What to produce: Write out every line below that contains "quenched".
::: Source records :::
Computed values

compound  case  functional  remark  result
low-density a-InGaZnO4 (ρ = 4.75 g/cm³)  Ga atom (bonded to 4 O; 3.51 Å from the defect) at interstitial H (charge -1; as H on metal; nearest metals Zn at 1.7 Å, In at 2.1 Å, Zn at 2.9 Å, In at 2.9 Å and Ga at 3.3 Å)  r2SCAN  such values missed their lab check; a learned potential made the glass; usually not the lowest form at this charge  ⁷¹Ga quadrupolar coupling constant C_Q 18.4 MHz; quadrupole asymmetry parameter η 0.54
In-Ga-Zn oxide (amorphous, 2:2:1 metal atomic ratio)  Ga atom (bonded to 5 O at 1.86 to 2.13 Å) (the lower in coupling of 2 such), defect-free, quenched sample 5  r2SCAN  such values missed their lab check; a learned potential made the glass  ⁷¹Ga quadrupolar coupling constant C_Q -10.4 MHz; quadrupole asymmetry parameter η 0.15
amorphous Ga2O3  Ga atom (bonded to 4 O at 1.81 to 1.89 Å), defect-free, quenched sample 1  LAK on r2SCAN geometries  such values missed their lab check; a learned potential made the glass  ⁷¹Ga quadrupolar coupling constant C_Q 19.3 MHz
amorphous Ga-Zn oxide (Ga:Zn = 1:2)  Ga atom (with a share of the trapped electrons; neighbours O at 1.92, 1.92 and 1.97 Å; nearest metal Zn at 2.57 Å; 1.65 Å from the defect) at an O vacancy (charge 0; the missing O was bonded to 1 Ga and 3 Zn; nearest metals Zn at 1.5 Å, Ga at 1.7 Å, Zn at 2.0 Å, Zn at 3.1 Å and Zn at 3.2 Å)  HSE06 on r2SCAN geometries  such values missed their lab check; a learned potential made the glass  ⁷¹Ga quadrupolar coupling constant C_Q -23.6 MHz; quadrupole asymmetry parameter η 0.25
amorphous In-Ga oxide (In:Ga = 1:5)  Ga atom (bonded to 4 O; 3.66 Å from the defect) at an O vacancy holding one H (charge +1; as H on metal; the missing O was bonded to 3 Ga; nearest metals Ga at 1.8 Å, Ga at 2.2 Å, Ga at 2.3 Å, Ga at 2.8 Å and Ga at 3.4 Å)  LAK on r2SCAN geometries  such values missed their lab check; a learned potential made the glass  ⁷¹Ga quadrupolar coupling constant C_Q -14.6 MHz
amorphous In-Ga-Zn oxide (In:Ga:Zn = 2:3:1)  Ga atom (bonded to 4 O; 3.31 Å from the defect) at interstitial H (charge -1; as H on metal; nearest metals Ga at 1.6 Å, In at 2.2 Å, Ga at 3.0 Å, Zn at 3.0 Å and Ga at 3.3 Å)  LAK on r2SCAN geometries  such values missed their lab check; a learned potential made the glass; usually not the lowest form at this charge; includes a lasting rearrangement of the glass  ⁷¹Ga quadrupolar coupling constant C_Q 13.3 MHz
amorphous In-Ga-Zn oxide (In:Ga:Zn = 3:1:2)  Ga atom (bonded to 4 O at 1.82 to 1.88 Å) (the higher in coupling of 2 such), defect-free, quenched sample 2  HSE06 on r2SCAN geometries  such values missed their lab check; a learned potential made the glass  ⁷¹Ga quadrupolar coupling constant C_Q 13.4 MHz
In-Ga-Zn oxide (amorphous, 1:1:4 metal atomic ratio)  Ga atom (bonded to 4 O; 3.86 Å from the defect) at an O vacancy holding one H (charge -1; as H on metal; the missing O was bonded to 1 In and 3 Zn; nearest metals Zn at 1.6 Å, Zn at 1.8 Å, In at 2.0 Å, Zn at 2.1 Å and Zn at 3.5 Å)  LAK on r2SCAN geometries  such values missed their lab check; a learned potential made the glass; it may ionize in a larger cell; metals trap two of the electrons, and in HSE06 such forms are almost never as stable as charge +1  ⁷¹Ga quadrupolar coupling constant C_Q -15.4 MHz
In-Ga-Zn oxide (amorphous, 3:1:1 metal atomic ratio)  Ga atom (bonded to 4 O; 2.37 Å from the defect) at interstitial H (charge -1; as a hydroxyl; nearest metals Ga at 2.4 Å, Zn at 2.7 Å, Ga at 2.8 Å, Zn at 2.8 Å and Zn at 3.0 Å)  HSE06 on r2SCAN geometries  such values missed their lab check; a learned potential made the glass; it may ionize in a larger cell; metals trap two of the electrons, and in HSE06 such forms are almost never as stable as charge +1; includes a lasting rearrangement of the glass  ⁷¹Ga quadrupolar coupling constant C_Q 18.6 MHz
In-Ga-Zn oxide (amorphous, 1:3:2 metal atomic ratio)  Ga atom (bonded to 4 O; 3.32 Å from the defect) at interstitial H (charge -1; as a hydroxyl; nearest metals Ga at 2.3 Å, Zn at 2.6 Å, Ga at 2.7 Å, Zn at 2.9 Å and Zn at 3.3 Å)  HSE06 on r2SCAN geometries  such values missed their lab check; a learned potential made the glass; metals trap two of the electrons, and in HSE06 such forms are almost never as stable as charge +1  ⁷¹Ga quadrupolar coupling constant C_Q 12.3 MHz
amorphous In-Ga-O with In:Ga = 3:1  Ga atom (bonded to 4 O at 1.84 to 1.93 Å), defect-free, quenched sample 3  r2SCAN with semicore states  such values missed their lab check; a learned potential made the glass  ⁷¹Ga quadrupolar coupling constant C_Q -23.0 MHz
In-Ga-Zn oxide (amorphous, 1:2:1 metal atomic ratio)  Ga atom (bonded to 4 O; to 5 O without the defect; 2.31 Å from the defect) at an O vacancy holding one H (charge -1; as H on metal; the missing O was bonded to 3 Ga; nearest metals Ga at 1.4 Å, Zn at 2.0 Å, Ga at 2.3 Å, Zn at 3.0 Å and Ga at 3.2 Å)  HSE06 on r2SCAN geometries  such values missed their lab check; a learned potential made the glass; metals trap two of the electrons, and in HSE06 such forms are almost never as stable as charge +1  ⁷¹Ga quadrupolar coupling constant C_Q -28.9 MHz
amorphous Ga-Zn-O with Ga:Zn = 1:5  Ga atom (bonded to 4 O at 1.81 to 1.90 Å), defect-free, quenched sample 2  r2SCAN with semicore states  such values missed their lab check; a learned potential made the glass  ⁷¹Ga quadrupolar coupling constant C_Q -19.0 MHz
In-Ga-Zn oxide (amorphous, 1:4:1 metal atomic ratio)  Ga atom (neighbours O at 1.83, 1.86 and 1.92 Å; H at 1.55 Å; nearest metal Zn at 2.95 Å; 1.55 Å from the defect) at interstitial H (charge -1; as H on metal; nearest metals Ga at 1.6 Å, Ga at 2.9 Å, Ga at 3.1 Å, In at 3.2 Å and In at 3.2 Å)  r2SCAN  such values missed their lab check; a learned potential made the glass; usually not the lowest form at this charge; includes a lasting rearrangement of the glass  ⁷¹Ga quadrupolar coupling constant C_Q -22.5 MHz; quadrupole asymmetry parameter η 0.62
In-Ga-Zn oxide (amorphous, 4:2:3 metal atomic ratio)  Ga atom (with a share of the trapped electrons; neighbours O at 1.82, 1.84 and 1.90 Å; nearest metal In at 2.90 Å; 1.59 Å from the defect) at an O vacancy (charge 0; the missing O was bonded to 2 In and 1 Ga; nearest metals Ga at 1.6 Å, In at 1.8 Å, In at 1.9 Å, In at 3.1 Å and Ga at 3.3 Å)  LAK on r2SCAN geometries  such values missed their lab check; a learned potential made the glass  ⁷¹Ga quadrupolar coupling constant C_Q 14.3 MHz; quadrupole asymmetry parameter η 0.50
amorphous Ga-Zn oxide (Ga:Zn = 5:1)  Ga atom (bonded to 4 O; 3.86 Å from the defect) at an O vacancy holding one H (charge +1; as H on metal; the missing O was bonded to 3 Ga; nearest metals Ga at 1.8 Å, Ga at 2.0 Å, Ga at 2.0 Å, Zn at 3.2 Å and Ga at 3.4 Å)  HSE06 on r2SCAN geometries  such values missed their lab check; a learned potential made the glass; includes a lasting rearrangement of the glass  ⁷¹Ga quadrupolar coupling constant C_Q -13.4 MHz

Simulation summary

α-aluminum oxide in No. 167, Hf on the Al site (Hf_Al), charge state +1 | r2SCAN (remark: such values missed their lab check) | initial-state O 1s binding-energy shift from the perfect crystal (mean over 3 atoms 2.0 Å from the defect's centre): 0.90 eV | initial-state O 1s binding-energy shift from the perfect crystal (mean over 3 atoms 2.1 Å from the defect's centre): 0.71 eV | initial-state O 1s binding-energy shift from the perfect crystal (mean over 3 atoms 3.2 Å from the defect's centre): 0.47 eV
IGZO in No. 10, O vacancy neighboring N on the O site (V_O–N_O), Ga and Zn ordered in rows, charge 0, spin 1/2, on the O site with 2 Ga and 2 Zn at a mean 1.99 Å and the O site with 2 Ga and 2 Zn at a mean 2.03 Å, about C1 symmetry, nucleus: In with 6 O at 2.15 to 2.23 Å, 3.64 Å from the atom with the most spin | DD-PBE0 on HSE06 geometries (remark: this charge is never the stable one; the isotropic part lacks core polarization) | isotropic ¹¹⁵In hyperfine coupling a: 77.7 MHz | axial ¹¹⁵In hyperfine coupling b (A∥ = a + 2b): 2.13 MHz
CH3 adsorbed on Cu(111), in-plane cell area 0.9 nm² | rev-vdW-DF2 (remark: a forced packing, past saturation) | work function (12.2 per nm²): 4.78 eV | mean Bader charge per adsorbate (12.2 per nm²): -0.29 e
the gas-phase dissociative electron attachment e⁻ + c-C4H8 → C4H7⁻ (SMILES [CH]1CCC1) + H, parent molecule: cyclobutane | B2GP-PLYP-D3(BJ)//ωB97X-D3(BJ) (remark: not checked against measurements) | thermochemical threshold energy at 0 K: 4.29 eV
fragmentation of adsorbed W(CH3)6 into W(CH3)5 and CH3 adspecies on Si-terminated t-WSi2(112) | rev-vdW-DF2 | W-C distance in the transition state (breaking bond): 2.34 Å | magnitude of the transition state's imaginary frequency (rigid slab): 265 cm-1 | net Bader charge on the adsorbate in the transition state: -0.02 e | zero-point correction to the forward barrier: -0.03 eV
tetragonal (P42/nmc) HfO2 with Al on 3.12% of the cation sites and V on 3.12% of the cation sites, stress-free, one quasi-random Hf30AlVO64 cell | r2SCAN+rVV10 (remark: not checked against measurements; the tetragonal cell is distorted, and is tetragonal only on average) | mean optical permittivity: 4.78
the gas-phase ion-pair formation e⁻ + Zr(allyl)Cl3 → Zr(allyl)Cl2⁺ + Cl⁻ + e⁻ | B2GP-PLYP-D3(BJ)//ωB97X-D3(BJ) (remark: not checked against measurements) | thermochemical threshold energy at 0 K: 7.85 eV
Cl⁺ elimination from InCl2(NH2)⁺ in vacuum to yield InCl(NH2) | ωB97M-V//ωB97X-D3(BJ) (remark: not checked against measurements) | dissociation energy at 0 K: 7.50 eV
a shorted capacitor of tetragonal (P4mm) PbTiO3 (001) between Pt(001) electrodes, 17 cation planes thick, ending in TiO2, fcc Pt strained to fit the film, abrupt single-domain model, with Hf in place of all the outermost cations at its top interface, polarized toward the top interface | PBEsol with a finer k-mesh on r2SCAN+rVV10 geometries (remark: the same calculation in HSE06 missed its lab check; a band edge may be pinned at the Fermi level) | electron barrier (interface that the polarization points away from): 0.89 eV | electron barrier (interface that the polarization points toward): 1.40 eV | hole barrier (interface that the polarization points away from): 0.84 eV | hole barrier (interface that the polarization points toward): 0.33 eV
(100) 180° DW in the tetragonal phase of PbTi0.750Zr0.250O3, 180-site random alloy, single realization | LDA on r2SCAN+rVV10 geometries (remark: not checked against measurements; may not be converged with the cell's length) | mean barrier for the wall to move one step, held flat: 68 mJ/m²
a 5-atom Mo cluster on TiN(111), with a full layer of O in the places of the next N, lowest form found, unreacted with the surface | PBEsol (remark: the same calculation in r2SCAN+rVV10 missed its lab check; an idealized termination) | binding energy per atom against isolated adatoms (positive if bound): 0.57 eV | energy to detach one atom as an isolated adatom: 0.95 eV | energy per atom relative to the bulk metal: 2.56 eV | binding energy per atom against free atoms (positive if bound): 4.56 eV | energy to split into adsorbed clusters of 3 and 2 atoms: 2.78 eV
unimolecular decomposition of Ta(GeH3)Cl4(g) to Ta(GeH3)Cl3(g) and Cl(g) | B2GP-PLYP-D3(BJ)//ωB97X-D3(BJ) (remark: not checked against measurements) | bond dissociation energy at 0 K: 3.97 eV
m-hafnia, oxygen–hafnium divacancy (V_O–V_Hf), charge -1, spin 1/2, on the O site with 3 Hf at a mean 2.08 Å, about C1 symmetry, nucleus: Hf with 7 O at 2.04 to 2.26 Å, 4.6 Å from the atom with the most spin | r2SCAN on HSE06 geometries (remark: this charge is never the stable one) | net spin on the atom (in its Voronoi cell): 0.002 electrons
Si0.5Ge0.5(100)-2×1 capped with one H per dimer atom, etch step (*Ge)(*GeH)(*Si)SiF + HF(g) + H2O(g) → (*Ge)(*Si)SiF2 + *GeH2 + H2O(g) (HF breaking the Si-Ge dimer bond, with H2O as the proton's relay), initial bond lengths at one Si site: Si–F 1.61 Å, Si–Si 2.36 Å, Si–Ge 2.39 and 2.45 Å, cell area 1.22 nm² | ωB97M-V//r2SCAN+rVV10 (remark: not checked against measurements; one random arrangement of the alloy) | co-adsorption energy of both molecules before reaction (negative if bound): -0.85 eV | reaction energy (from the separated reactants to the separated products): -1.57 eV | reaction energy (from the separated reactants to the adsorbed products, before desorption): -1.78 eV | desorption energy of the gaseous product: 0.22 eV
hydrogenated amorphous silicon carbonitride (SiCN:H) with 39% H (modelled as Si36N22C28H54), reaction Si-N + H2S → Si-SH + H-N of one molecule with one Si-N bond, at one 1.71 Å bond picked for a low transition state, with the attacked Si bonded to 4 N, and the leaving N to 1 H and 2 Si at angles of 112° and 127° to the bond | PBE0-D3(BJ) on r2SCAN+rVV10 geometries (remark: barely checked against measurements; the glass is a bond-switching model; probably about 0.2 eV too low, to judge by coupled cluster on molecules; the attacked bond doesn't fully break; a higher saddle may lie on the way; the product is barely a minimum) | transition-state energy (relative to the free gas and the empty glass): 0.06 eV | activation barrier (from the molecule's lowest state beside the bond): 0.52 eV
Y/Nb co-doped tetragonal ZrO2 (P42/nmc) with 6.25% Y and 6.25% Nb on the cation sites, zero pressure, one Zr28Y2Nb2O64 SQS | HSE06 (remark: the same calculation in r2SCAN+rVV10 missed its lab check) | mean static permittivity (at fixed strain): 46.2 | lowest principal static permittivity (at fixed strain): 20.3 | middle principal static permittivity (at fixed strain): 55.6 | highest principal static permittivity (at fixed strain): 62.8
:::
Solution for this exercise:
In-Ga-Zn oxide (amorphous, 2:2:1 metal atomic ratio)  Ga atom (bonded to 5 O at 1.86 to 2.13 Å) (the lower in coupling of 2 such), defect-free, quenched sample 5  r2SCAN  such values missed their lab check; a learned potential made the glass  ⁷¹Ga quadrupolar coupling constant C_Q -10.4 MHz; quadrupole asymmetry parameter η 0.15
amorphous Ga2O3  Ga atom (bonded to 4 O at 1.81 to 1.89 Å), defect-free, quenched sample 1  LAK on r2SCAN geometries  such values missed their lab check; a learned potential made the glass  ⁷¹Ga quadrupolar coupling constant C_Q 19.3 MHz
amorphous In-Ga-Zn oxide (In:Ga:Zn = 3:1:2)  Ga atom (bonded to 4 O at 1.82 to 1.88 Å) (the higher in coupling of 2 such), defect-free, quenched sample 2  HSE06 on r2SCAN geometries  such values missed their lab check; a learned potential made the glass  ⁷¹Ga quadrupolar coupling constant C_Q 13.4 MHz
amorphous In-Ga-O with In:Ga = 3:1  Ga atom (bonded to 4 O at 1.84 to 1.93 Å), defect-free, quenched sample 3  r2SCAN with semicore states  such values missed their lab check; a learned potential made the glass  ⁷¹Ga quadrupolar coupling constant C_Q -23.0 MHz
amorphous Ga-Zn-O with Ga:Zn = 1:5  Ga atom (bonded to 4 O at 1.81 to 1.90 Å), defect-free, quenched sample 2  r2SCAN with semicore states  such values missed their lab check; a learned potential made the glass  ⁷¹Ga quadrupolar coupling constant C_Q -19.0 MHz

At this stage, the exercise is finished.